What is needed: Please give back word for word the lines below, from the first one through the one with "cubic & Ba-for-Sr".

* * * *

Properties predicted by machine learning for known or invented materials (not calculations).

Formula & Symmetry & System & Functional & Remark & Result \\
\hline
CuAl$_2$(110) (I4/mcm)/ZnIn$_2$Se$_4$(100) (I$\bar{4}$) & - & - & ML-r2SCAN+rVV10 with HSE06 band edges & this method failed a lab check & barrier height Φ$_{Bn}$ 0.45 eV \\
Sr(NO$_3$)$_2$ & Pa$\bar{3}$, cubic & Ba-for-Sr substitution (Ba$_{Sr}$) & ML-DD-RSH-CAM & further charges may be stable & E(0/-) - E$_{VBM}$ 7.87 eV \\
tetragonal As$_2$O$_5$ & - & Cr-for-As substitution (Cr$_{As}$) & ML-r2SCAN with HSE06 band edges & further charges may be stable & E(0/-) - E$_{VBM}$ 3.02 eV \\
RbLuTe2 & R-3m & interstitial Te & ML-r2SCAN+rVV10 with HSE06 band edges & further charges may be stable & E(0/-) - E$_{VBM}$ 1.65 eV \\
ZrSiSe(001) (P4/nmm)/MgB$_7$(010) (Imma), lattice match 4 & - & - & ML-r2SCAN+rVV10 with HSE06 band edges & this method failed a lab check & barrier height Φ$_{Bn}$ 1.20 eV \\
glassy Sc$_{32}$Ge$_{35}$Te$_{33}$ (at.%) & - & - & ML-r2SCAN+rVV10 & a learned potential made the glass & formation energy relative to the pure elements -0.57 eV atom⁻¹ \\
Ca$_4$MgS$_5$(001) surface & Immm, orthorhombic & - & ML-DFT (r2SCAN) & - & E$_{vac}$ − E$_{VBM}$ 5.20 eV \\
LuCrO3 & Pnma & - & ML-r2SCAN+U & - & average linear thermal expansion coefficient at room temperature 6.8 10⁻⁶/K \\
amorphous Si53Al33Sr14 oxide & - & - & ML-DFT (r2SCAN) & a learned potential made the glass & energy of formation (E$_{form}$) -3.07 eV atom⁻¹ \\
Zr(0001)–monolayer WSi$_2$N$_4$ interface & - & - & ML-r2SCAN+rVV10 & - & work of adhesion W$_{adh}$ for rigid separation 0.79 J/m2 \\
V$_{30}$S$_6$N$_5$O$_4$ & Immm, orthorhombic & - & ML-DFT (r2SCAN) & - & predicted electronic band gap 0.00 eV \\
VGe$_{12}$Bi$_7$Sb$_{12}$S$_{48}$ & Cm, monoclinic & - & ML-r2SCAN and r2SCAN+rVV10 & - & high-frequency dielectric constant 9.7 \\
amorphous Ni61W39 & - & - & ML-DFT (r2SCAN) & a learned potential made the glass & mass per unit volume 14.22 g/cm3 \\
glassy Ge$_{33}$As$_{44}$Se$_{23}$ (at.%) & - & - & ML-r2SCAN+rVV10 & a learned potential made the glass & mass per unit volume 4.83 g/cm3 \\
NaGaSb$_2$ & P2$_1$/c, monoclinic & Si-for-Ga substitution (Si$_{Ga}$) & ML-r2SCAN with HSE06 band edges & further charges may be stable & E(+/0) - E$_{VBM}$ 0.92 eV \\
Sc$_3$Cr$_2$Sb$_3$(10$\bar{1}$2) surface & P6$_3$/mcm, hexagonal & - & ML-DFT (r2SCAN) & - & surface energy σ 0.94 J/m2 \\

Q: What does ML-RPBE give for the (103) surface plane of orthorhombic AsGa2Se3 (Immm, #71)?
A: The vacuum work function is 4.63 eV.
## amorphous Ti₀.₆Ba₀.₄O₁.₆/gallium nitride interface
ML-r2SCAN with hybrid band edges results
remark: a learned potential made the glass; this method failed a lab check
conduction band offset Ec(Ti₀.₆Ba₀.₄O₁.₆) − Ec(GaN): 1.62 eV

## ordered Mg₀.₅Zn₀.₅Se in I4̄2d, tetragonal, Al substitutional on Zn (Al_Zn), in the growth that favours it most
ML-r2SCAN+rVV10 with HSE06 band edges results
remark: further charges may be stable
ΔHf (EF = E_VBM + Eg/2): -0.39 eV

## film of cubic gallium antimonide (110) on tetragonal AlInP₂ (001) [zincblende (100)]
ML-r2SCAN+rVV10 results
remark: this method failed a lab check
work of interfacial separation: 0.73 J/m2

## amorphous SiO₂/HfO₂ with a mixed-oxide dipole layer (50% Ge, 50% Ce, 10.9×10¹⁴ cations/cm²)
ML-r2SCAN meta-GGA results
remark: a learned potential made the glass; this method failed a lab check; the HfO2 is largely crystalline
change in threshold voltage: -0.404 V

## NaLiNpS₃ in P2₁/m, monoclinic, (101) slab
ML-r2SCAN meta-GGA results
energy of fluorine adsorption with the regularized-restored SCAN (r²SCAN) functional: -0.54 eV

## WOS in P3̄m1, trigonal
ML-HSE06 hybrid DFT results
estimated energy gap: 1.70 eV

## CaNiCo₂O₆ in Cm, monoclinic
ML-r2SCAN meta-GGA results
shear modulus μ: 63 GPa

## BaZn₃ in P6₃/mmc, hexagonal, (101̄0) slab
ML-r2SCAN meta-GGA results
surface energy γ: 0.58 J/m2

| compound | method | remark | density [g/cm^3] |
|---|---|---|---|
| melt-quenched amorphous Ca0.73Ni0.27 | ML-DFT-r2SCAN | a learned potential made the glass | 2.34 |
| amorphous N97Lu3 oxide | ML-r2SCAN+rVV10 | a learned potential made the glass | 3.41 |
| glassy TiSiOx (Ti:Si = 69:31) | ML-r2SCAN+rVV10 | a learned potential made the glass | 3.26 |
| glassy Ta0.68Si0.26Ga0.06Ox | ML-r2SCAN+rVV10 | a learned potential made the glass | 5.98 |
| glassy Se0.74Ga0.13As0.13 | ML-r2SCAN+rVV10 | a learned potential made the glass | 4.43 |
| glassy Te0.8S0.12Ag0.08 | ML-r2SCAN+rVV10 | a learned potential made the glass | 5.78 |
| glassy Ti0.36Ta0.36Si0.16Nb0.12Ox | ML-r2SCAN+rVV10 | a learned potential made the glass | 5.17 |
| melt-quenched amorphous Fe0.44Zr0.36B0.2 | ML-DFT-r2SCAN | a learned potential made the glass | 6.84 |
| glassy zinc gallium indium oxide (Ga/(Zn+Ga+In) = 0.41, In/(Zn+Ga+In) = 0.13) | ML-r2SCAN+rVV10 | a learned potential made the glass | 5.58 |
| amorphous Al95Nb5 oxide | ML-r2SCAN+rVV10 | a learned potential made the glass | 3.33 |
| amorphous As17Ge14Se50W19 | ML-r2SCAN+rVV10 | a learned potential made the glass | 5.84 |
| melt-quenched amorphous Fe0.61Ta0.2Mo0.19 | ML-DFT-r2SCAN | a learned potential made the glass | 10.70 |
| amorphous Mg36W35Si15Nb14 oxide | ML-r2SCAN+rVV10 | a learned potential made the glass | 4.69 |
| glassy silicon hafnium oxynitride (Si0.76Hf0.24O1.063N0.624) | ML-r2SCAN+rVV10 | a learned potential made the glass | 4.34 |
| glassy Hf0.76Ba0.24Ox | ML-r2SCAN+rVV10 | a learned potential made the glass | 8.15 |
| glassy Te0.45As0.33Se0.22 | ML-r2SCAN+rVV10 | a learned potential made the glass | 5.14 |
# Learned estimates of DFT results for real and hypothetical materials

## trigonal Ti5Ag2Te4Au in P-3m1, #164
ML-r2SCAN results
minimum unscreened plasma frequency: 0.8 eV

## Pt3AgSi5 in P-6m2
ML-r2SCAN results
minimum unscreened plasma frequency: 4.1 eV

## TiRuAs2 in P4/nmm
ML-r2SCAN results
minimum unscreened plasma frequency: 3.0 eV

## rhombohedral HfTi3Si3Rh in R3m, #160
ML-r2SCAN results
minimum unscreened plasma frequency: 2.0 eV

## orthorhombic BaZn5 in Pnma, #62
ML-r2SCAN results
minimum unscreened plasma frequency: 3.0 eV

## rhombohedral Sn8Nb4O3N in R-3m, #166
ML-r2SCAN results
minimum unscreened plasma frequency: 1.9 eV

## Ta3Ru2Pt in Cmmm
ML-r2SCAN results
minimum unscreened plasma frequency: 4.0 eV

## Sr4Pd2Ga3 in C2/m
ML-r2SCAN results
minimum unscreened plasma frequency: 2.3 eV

* * * *

Result for this exercise:
Properties predicted by machine learning for known or invented materials (not calculations).

Formula & Symmetry & System & Functional & Remark & Result \\
\hline
CuAl$_2$(110) (I4/mcm)/ZnIn$_2$Se$_4$(100) (I$\bar{4}$) & - & - & ML-r2SCAN+rVV10 with HSE06 band edges & this method failed a lab check & barrier height Φ$_{Bn}$ 0.45 eV \\
Sr(NO$_3$)$_2$ & Pa$\bar{3}$, cubic & Ba-for-Sr substitution (Ba$_{Sr}$) & ML-DD-RSH-CAM & further charges may be stable & E(0/-) - E$_{VBM}$ 7.87 eV \\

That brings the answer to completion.